▶ **PROBLEM DETAILS**
Each line of the data needs to be transcribed exactly.

▶ **GIVEN ENTRIES**

Computed values

[one-shot HSE06 on r²SCAN+rVV10 orbitals and geometries] a free-standing (110) film of 8 cation layers cut from monoclinic (P21/c) HfO2, with 3 × (O replaced by NH) on each face per 38 Å² cell (remark: not checked against measurements; sensitive to the arrangement of H; the k-mesh can miss a band edge): electron affinity from the bulk CBM, averaged over both surfaces = 0.37 eV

Calculated properties

B11 TiAu (P4/nmm); BLYP; density of states within about 0.4 eV of the Fermi level 0.624 states/eV per atom
Co2NiCuIn4 (#25); SevenNet-0 (machine-learned potential); shear modulus (Hill average) 15.35 GPa; Young's modulus (Hill average) 44.14 GPa; highest zone-centre vibration of the computed cell 209.3 cm⁻¹; Poisson's ratio (Hill average) 0.438; longitudinal speed of sound in a polycrystal 3.885 km/s; transverse speed of sound in a polycrystal 1.291 km/s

▶ **SOLUTION TO THIS TASK**
Computed values

[one-shot HSE06 on r²SCAN+rVV10 orbitals and geometries] a free-standing (110) film of 8 cation layers cut from monoclinic (P21/c) HfO2, with 3 × (O replaced by NH) on each face per 38 Å² cell (remark: not checked against measurements; sensitive to the arrangement of H; the k-mesh can miss a band edge): electron affinity from the bulk CBM, averaged over both surfaces = 0.37 eV

Calculated properties

B11 TiAu (P4/nmm); BLYP; density of states within about 0.4 eV of the Fermi level 0.624 states/eV per atom
Co2NiCuIn4 (#25); SevenNet-0 (machine-learned potential); shear modulus (Hill average) 15.35 GPa; Young's modulus (Hill average) 44.14 GPa; highest zone-centre vibration of the computed cell 209.3 cm⁻¹; Poisson's ratio (Hill average) 0.438; longitudinal speed of sound in a polycrystal 3.885 km/s; transverse speed of sound in a polycrystal 1.291 km/s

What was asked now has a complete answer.